> **Action item**
Using the records below, output the stretch that opens with the line containing "Ru3B2 [P63/mmc]; DFT-r2SCAN;" and closes with the line containing "[I4/mmm]; DFT-r2SCAN; magnetic", exactly and including both lines, with nothing more.

> **Stored data**
=== Begin Enclosure ===
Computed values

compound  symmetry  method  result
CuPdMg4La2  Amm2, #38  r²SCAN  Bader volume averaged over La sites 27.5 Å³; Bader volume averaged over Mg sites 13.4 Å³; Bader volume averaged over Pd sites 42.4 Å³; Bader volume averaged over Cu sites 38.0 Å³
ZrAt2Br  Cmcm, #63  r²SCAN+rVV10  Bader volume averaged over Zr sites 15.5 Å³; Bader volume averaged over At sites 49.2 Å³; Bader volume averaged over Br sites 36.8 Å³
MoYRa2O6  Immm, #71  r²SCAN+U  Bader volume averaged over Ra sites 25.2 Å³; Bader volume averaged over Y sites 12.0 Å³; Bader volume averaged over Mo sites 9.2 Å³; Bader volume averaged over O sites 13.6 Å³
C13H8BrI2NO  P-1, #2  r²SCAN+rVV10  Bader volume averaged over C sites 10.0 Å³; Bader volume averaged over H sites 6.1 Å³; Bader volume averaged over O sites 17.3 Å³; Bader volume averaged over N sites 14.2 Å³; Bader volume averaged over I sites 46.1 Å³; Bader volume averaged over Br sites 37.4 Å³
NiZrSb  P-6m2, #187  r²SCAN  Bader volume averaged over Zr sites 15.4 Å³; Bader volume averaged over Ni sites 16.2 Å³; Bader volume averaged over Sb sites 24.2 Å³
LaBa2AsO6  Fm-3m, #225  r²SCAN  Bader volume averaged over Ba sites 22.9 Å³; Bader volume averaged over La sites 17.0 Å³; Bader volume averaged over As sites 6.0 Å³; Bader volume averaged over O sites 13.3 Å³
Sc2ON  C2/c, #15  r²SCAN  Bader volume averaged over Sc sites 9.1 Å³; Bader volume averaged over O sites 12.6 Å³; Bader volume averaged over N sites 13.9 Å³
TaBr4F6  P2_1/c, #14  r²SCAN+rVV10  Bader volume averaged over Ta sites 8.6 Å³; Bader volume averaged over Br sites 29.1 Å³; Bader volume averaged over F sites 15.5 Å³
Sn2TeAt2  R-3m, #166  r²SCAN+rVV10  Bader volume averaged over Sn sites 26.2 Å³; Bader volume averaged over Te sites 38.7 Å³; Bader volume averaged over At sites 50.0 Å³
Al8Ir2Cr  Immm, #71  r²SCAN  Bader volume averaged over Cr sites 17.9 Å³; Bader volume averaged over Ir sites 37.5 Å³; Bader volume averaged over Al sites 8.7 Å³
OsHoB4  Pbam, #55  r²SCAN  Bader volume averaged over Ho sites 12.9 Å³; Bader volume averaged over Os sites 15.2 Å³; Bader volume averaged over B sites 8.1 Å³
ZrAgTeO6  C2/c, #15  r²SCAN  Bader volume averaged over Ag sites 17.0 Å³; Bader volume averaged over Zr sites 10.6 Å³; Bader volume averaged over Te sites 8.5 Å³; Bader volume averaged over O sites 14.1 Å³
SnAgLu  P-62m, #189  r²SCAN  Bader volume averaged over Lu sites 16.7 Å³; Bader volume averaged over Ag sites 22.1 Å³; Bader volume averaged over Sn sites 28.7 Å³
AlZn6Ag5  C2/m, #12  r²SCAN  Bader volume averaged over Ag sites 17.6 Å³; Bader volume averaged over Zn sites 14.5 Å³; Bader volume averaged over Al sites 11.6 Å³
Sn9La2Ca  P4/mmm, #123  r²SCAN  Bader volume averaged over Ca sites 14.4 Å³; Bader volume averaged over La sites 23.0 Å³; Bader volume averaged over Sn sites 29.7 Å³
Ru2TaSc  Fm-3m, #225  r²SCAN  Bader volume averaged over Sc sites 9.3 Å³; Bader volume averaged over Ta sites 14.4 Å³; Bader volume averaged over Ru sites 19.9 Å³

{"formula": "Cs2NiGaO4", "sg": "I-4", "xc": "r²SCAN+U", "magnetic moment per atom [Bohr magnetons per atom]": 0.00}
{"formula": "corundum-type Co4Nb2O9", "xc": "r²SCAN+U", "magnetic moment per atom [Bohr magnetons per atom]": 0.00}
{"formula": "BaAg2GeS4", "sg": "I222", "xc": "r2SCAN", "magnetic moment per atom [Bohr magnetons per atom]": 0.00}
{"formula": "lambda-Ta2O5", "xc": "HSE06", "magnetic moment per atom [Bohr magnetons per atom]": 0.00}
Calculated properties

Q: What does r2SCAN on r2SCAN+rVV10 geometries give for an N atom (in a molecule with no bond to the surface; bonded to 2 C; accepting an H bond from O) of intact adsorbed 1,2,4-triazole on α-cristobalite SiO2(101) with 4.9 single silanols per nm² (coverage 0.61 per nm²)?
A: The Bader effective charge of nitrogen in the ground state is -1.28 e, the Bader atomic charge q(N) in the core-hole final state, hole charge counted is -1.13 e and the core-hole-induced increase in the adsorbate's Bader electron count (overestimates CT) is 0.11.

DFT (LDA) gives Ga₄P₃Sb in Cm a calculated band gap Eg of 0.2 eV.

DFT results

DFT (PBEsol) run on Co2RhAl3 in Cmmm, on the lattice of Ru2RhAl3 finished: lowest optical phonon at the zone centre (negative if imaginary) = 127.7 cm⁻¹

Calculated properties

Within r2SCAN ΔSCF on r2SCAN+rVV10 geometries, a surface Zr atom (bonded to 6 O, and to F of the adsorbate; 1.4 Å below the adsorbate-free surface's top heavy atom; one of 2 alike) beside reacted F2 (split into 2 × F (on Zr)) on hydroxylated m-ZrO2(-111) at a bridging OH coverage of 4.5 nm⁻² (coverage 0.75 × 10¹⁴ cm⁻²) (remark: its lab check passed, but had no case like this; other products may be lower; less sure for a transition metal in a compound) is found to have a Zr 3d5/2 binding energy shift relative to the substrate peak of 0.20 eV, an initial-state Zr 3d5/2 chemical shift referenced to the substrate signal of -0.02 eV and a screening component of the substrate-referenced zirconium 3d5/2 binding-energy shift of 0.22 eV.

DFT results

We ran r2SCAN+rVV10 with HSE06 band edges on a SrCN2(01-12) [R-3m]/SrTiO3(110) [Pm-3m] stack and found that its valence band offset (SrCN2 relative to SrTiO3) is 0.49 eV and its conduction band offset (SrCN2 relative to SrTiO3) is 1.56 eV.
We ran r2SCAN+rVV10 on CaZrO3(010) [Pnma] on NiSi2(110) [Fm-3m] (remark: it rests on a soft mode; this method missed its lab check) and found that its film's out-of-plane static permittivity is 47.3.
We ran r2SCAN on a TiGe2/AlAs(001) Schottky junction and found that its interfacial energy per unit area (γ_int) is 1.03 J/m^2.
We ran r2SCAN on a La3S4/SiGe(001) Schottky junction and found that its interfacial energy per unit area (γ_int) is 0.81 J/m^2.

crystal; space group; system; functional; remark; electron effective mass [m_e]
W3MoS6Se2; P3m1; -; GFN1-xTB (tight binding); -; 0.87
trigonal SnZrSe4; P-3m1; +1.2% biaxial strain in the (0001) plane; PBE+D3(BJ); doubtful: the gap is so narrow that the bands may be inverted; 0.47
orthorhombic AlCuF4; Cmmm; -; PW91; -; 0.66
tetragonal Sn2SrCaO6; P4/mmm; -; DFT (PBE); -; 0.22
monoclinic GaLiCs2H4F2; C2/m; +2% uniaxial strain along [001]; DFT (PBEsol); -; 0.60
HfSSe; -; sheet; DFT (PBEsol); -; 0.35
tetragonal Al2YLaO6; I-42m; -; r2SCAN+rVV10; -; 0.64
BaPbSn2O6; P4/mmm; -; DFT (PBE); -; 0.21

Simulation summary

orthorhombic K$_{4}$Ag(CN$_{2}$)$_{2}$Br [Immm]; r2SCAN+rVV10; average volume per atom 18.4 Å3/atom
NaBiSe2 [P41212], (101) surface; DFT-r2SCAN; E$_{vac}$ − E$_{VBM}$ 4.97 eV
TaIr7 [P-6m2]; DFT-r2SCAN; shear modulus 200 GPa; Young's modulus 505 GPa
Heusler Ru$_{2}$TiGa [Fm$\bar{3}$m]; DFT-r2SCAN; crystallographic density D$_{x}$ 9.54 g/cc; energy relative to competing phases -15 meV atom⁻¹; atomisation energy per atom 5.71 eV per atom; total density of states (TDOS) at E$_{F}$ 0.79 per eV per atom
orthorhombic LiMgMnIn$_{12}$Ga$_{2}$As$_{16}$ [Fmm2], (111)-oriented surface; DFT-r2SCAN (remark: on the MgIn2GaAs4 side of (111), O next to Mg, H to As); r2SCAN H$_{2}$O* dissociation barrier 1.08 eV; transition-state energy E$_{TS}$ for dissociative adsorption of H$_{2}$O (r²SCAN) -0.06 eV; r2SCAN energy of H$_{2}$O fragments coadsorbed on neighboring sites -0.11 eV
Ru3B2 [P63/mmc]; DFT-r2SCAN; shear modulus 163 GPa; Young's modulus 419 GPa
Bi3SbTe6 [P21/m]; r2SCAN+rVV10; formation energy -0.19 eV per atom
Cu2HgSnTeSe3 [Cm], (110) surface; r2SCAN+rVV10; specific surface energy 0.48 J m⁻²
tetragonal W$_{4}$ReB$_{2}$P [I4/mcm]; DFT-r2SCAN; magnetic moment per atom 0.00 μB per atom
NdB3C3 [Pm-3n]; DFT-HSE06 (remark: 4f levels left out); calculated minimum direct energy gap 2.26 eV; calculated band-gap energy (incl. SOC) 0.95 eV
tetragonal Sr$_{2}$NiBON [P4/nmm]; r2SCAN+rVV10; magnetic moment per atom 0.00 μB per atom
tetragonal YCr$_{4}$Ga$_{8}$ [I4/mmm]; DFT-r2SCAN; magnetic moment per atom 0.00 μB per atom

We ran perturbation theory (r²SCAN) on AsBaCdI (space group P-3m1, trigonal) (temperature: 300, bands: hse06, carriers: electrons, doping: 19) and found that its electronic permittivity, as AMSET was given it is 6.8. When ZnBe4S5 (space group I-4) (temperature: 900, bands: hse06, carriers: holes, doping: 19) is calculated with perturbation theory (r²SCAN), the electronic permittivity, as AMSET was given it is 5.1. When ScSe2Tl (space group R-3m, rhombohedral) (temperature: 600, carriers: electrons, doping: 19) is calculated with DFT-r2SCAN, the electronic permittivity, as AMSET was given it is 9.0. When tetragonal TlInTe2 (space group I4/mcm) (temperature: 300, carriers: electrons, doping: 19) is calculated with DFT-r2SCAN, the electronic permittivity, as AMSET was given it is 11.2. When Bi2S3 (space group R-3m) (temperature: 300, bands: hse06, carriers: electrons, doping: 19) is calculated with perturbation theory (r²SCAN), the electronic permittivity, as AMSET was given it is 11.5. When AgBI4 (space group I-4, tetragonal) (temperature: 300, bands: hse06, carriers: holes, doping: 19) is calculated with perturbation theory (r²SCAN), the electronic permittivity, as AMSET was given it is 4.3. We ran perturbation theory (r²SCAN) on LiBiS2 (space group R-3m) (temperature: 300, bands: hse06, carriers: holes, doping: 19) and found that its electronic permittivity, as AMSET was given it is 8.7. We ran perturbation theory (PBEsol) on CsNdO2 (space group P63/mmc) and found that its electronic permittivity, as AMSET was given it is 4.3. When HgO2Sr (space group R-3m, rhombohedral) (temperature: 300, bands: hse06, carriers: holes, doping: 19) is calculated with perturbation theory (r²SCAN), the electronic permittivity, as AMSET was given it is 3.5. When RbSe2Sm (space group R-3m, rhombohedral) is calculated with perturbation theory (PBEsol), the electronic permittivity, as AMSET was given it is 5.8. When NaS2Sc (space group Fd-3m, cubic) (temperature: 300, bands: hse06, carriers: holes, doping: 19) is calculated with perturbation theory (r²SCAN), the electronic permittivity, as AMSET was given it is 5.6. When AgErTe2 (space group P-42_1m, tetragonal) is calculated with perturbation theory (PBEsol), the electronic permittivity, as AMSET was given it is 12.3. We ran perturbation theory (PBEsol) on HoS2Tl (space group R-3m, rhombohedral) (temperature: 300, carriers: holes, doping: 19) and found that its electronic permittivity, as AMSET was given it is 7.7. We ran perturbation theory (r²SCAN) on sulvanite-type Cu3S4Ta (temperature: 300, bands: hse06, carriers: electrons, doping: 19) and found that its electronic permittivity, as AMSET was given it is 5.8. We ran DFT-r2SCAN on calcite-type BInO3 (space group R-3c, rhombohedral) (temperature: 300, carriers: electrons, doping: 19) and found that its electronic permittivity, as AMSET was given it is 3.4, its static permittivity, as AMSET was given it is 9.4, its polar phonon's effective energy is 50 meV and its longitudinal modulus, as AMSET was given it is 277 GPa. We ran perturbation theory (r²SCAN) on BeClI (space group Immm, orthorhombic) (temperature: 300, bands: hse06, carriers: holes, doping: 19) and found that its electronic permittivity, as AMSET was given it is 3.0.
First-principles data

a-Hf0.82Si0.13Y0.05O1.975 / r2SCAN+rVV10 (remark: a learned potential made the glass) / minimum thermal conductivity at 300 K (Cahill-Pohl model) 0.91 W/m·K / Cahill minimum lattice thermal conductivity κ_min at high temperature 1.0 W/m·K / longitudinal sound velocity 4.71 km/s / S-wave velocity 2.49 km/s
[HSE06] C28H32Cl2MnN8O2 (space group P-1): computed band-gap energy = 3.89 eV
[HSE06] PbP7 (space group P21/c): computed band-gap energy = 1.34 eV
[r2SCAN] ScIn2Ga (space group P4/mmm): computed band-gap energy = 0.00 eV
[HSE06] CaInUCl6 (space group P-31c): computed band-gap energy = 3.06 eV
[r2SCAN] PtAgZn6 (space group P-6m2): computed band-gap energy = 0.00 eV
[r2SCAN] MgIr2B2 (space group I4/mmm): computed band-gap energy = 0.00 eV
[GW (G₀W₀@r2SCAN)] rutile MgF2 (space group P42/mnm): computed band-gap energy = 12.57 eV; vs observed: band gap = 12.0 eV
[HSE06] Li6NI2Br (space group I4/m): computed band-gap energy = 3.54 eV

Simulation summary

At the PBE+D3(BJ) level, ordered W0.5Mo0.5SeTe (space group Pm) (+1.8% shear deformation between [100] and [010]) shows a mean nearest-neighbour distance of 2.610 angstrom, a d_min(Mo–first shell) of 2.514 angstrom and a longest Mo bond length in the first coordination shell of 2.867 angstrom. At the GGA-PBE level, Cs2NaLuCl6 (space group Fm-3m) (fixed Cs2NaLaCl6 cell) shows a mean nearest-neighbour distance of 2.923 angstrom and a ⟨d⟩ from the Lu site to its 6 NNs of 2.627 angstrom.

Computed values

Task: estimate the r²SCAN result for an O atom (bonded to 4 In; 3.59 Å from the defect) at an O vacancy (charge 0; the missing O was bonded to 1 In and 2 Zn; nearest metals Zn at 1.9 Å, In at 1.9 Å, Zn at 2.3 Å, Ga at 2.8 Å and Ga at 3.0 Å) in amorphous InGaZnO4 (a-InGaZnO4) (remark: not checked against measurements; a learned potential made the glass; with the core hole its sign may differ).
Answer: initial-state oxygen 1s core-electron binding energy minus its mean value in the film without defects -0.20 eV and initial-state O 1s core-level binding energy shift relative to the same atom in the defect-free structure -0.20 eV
=== End Enclosure ===
> **Solution to the exercise**
Ru3B2 [P63/mmc]; DFT-r2SCAN; shear modulus 163 GPa; Young's modulus 419 GPa
Bi3SbTe6 [P21/m]; r2SCAN+rVV10; formation energy -0.19 eV per atom
Cu2HgSnTeSe3 [Cm], (110) surface; r2SCAN+rVV10; specific surface energy 0.48 J m⁻²
tetragonal W$_{4}$ReB$_{2}$P [I4/mcm]; DFT-r2SCAN; magnetic moment per atom 0.00 μB per atom
NdB3C3 [Pm-3n]; DFT-HSE06 (remark: 4f levels left out); calculated minimum direct energy gap 2.26 eV; calculated band-gap energy (incl. SOC) 0.95 eV
tetragonal Sr$_{2}$NiBON [P4/nmm]; r2SCAN+rVV10; magnetic moment per atom 0.00 μB per atom
tetragonal YCr$_{4}$Ga$_{8}$ [I4/mmm]; DFT-r2SCAN; magnetic moment per atom 0.00 μB per atom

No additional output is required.